(TASK TO CARRY OUT) Using the listing below, print exactly everything from the line with "According to r2SCAN+rVV10 shifted" down to the line with "According to r2SCAN+rVV10, ZnPaCl6", both included, and nothing more.

(LISTED ENTRIES)
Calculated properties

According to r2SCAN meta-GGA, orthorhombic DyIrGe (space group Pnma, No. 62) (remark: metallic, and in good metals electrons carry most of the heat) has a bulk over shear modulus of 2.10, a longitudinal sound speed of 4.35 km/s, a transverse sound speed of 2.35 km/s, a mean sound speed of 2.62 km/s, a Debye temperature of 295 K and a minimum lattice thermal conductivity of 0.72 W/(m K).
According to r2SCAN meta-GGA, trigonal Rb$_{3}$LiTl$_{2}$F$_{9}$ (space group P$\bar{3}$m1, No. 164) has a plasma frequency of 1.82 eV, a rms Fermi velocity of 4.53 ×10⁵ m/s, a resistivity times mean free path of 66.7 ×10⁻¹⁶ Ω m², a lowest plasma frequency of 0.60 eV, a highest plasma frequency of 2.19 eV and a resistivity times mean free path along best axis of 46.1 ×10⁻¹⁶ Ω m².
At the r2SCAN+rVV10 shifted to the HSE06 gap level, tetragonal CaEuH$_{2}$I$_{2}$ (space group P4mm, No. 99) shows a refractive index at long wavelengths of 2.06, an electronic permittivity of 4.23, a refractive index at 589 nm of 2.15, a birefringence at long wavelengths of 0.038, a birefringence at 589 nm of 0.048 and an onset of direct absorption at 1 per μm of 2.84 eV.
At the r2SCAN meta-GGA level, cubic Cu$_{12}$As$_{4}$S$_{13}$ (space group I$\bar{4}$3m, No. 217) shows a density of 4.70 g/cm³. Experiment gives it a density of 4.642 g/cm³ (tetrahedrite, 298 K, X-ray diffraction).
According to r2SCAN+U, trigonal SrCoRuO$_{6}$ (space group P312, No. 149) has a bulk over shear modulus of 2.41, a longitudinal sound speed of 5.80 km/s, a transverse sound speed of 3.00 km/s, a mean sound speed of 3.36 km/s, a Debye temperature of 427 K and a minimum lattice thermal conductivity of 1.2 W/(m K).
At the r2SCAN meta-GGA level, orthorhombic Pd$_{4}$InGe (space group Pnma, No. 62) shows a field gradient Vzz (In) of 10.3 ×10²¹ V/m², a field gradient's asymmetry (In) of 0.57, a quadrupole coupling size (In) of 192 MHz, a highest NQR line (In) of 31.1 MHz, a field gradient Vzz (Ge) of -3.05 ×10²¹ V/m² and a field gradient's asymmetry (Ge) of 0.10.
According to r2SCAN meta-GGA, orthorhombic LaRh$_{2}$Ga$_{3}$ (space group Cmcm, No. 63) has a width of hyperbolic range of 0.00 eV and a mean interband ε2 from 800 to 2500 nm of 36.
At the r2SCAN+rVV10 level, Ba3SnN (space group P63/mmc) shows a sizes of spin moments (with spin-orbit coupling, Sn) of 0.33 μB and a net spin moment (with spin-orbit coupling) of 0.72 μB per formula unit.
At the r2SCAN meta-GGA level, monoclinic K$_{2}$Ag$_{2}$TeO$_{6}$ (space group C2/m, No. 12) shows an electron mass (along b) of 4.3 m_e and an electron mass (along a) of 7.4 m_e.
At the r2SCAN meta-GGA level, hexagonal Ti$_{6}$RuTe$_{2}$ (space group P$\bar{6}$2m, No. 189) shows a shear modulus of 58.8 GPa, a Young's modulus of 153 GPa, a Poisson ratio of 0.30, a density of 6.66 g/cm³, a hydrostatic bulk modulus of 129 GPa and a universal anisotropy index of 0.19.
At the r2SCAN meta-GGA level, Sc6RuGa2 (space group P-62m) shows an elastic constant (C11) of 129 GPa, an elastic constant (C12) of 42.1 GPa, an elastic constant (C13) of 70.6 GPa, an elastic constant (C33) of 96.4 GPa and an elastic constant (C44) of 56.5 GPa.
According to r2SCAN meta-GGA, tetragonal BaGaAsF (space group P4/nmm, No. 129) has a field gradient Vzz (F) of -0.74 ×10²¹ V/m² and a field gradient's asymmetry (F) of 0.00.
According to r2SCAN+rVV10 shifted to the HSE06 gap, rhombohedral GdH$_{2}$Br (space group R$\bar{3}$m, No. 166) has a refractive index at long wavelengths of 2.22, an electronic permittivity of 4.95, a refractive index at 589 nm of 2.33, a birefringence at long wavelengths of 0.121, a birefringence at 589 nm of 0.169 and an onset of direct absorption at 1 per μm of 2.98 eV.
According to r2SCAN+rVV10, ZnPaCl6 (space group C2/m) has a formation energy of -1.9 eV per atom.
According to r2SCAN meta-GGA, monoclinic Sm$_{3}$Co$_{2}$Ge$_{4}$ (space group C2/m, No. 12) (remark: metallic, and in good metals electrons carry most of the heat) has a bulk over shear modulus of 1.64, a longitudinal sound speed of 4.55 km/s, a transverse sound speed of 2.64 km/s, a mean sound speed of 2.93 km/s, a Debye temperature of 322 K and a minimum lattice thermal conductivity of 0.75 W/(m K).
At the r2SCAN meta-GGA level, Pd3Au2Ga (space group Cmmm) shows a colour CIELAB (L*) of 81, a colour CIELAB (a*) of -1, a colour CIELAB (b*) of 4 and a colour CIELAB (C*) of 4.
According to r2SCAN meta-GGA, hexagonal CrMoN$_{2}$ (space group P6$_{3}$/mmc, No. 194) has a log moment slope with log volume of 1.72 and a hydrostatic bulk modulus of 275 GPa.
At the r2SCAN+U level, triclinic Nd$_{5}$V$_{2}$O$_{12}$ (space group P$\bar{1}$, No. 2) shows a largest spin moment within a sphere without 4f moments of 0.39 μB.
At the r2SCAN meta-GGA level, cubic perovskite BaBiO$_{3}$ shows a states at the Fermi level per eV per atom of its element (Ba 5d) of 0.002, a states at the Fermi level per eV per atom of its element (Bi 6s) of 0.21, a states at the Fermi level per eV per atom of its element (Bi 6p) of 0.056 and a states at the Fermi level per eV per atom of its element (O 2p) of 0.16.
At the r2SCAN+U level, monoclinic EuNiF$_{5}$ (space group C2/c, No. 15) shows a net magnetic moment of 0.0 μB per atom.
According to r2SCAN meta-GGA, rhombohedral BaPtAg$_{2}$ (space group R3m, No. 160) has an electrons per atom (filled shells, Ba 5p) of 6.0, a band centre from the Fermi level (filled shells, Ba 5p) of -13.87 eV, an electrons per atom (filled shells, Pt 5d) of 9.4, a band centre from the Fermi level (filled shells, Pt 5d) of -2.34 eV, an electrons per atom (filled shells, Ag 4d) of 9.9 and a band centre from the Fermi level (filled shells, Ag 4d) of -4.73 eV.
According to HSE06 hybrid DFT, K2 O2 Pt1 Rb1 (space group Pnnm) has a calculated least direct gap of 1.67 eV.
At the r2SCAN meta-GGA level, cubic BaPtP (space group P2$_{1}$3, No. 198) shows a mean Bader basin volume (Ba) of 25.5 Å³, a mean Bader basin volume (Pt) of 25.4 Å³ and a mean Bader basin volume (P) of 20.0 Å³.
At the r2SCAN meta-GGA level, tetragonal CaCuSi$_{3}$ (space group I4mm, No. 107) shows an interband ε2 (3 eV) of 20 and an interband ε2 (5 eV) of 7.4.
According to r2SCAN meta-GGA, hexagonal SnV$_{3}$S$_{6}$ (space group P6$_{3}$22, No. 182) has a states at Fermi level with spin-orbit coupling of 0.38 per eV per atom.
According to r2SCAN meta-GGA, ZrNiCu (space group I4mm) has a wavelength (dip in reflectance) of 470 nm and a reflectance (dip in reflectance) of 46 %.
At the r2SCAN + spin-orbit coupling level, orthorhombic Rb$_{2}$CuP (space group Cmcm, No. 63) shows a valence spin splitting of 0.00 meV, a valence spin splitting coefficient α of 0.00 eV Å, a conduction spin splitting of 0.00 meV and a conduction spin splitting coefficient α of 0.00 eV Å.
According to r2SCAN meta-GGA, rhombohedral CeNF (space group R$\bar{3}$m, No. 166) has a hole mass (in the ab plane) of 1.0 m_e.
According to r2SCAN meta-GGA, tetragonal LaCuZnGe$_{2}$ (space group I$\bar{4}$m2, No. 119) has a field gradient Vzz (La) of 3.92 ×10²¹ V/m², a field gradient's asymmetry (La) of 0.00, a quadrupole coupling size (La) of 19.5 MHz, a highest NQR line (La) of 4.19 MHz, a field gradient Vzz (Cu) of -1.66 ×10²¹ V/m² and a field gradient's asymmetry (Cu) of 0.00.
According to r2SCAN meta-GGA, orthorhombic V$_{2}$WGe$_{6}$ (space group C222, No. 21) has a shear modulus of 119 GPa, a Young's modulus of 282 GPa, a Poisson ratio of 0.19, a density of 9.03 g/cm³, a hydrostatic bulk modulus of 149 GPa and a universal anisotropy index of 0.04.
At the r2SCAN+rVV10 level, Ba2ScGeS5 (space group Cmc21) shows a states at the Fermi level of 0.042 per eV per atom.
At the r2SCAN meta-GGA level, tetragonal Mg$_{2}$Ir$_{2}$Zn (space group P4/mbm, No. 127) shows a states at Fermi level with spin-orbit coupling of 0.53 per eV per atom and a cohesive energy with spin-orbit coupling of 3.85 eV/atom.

* * *

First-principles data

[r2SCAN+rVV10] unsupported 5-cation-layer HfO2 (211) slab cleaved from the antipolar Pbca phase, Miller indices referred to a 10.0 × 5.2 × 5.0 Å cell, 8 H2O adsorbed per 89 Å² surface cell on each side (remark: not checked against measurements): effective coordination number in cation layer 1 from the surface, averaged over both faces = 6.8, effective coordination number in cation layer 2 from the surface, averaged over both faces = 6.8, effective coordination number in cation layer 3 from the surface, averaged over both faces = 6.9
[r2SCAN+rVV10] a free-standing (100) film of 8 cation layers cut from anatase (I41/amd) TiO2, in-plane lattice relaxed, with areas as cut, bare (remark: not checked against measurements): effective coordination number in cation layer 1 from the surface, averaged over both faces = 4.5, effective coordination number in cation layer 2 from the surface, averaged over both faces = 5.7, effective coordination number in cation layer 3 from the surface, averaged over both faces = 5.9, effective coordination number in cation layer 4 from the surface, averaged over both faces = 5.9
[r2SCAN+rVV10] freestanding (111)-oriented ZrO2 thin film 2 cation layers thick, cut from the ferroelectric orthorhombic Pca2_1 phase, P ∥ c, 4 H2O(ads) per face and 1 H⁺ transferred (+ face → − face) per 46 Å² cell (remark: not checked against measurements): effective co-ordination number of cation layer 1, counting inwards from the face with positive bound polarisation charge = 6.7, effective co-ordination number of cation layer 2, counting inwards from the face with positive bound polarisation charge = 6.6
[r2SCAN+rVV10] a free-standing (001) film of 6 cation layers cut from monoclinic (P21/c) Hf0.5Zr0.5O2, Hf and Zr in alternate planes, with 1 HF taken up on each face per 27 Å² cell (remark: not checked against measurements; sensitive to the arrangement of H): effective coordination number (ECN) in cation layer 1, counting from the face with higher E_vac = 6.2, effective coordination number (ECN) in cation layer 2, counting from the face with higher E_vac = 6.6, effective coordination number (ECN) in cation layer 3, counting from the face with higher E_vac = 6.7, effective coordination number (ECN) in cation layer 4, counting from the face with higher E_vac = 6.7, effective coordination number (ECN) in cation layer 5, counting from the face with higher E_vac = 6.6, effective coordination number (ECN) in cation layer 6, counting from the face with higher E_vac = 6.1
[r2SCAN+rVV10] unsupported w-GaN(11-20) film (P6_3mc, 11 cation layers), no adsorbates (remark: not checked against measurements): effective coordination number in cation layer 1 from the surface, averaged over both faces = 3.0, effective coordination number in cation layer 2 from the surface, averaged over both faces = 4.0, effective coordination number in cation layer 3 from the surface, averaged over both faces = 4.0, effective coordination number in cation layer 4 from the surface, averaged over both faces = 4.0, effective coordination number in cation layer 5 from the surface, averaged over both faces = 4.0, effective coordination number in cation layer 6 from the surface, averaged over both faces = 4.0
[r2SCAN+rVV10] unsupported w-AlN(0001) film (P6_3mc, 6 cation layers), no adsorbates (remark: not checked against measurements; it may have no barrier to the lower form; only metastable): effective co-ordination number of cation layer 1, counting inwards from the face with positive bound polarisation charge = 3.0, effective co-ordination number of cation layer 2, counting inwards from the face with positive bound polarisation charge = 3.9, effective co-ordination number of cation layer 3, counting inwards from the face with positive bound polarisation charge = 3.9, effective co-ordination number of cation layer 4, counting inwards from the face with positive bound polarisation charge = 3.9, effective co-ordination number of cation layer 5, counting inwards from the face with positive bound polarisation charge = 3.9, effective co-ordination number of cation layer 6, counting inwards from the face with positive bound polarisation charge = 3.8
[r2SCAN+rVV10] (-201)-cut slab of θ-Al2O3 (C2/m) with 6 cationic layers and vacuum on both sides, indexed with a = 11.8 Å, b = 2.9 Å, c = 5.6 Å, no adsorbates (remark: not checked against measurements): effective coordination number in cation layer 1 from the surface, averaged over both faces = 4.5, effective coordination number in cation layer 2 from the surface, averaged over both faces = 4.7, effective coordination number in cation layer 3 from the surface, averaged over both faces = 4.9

(WRITTEN SOLUTION)
According to r2SCAN+rVV10 shifted to the HSE06 gap, rhombohedral GdH$_{2}$Br (space group R$\bar{3}$m, No. 166) has a refractive index at long wavelengths of 2.22, an electronic permittivity of 4.95, a refractive index at 589 nm of 2.33, a birefringence at long wavelengths of 0.121, a birefringence at 589 nm of 0.169 and an onset of direct absorption at 1 per μm of 2.98 eV.
According to r2SCAN+rVV10, ZnPaCl6 (space group C2/m) has a formation energy of -1.9 eV per atom.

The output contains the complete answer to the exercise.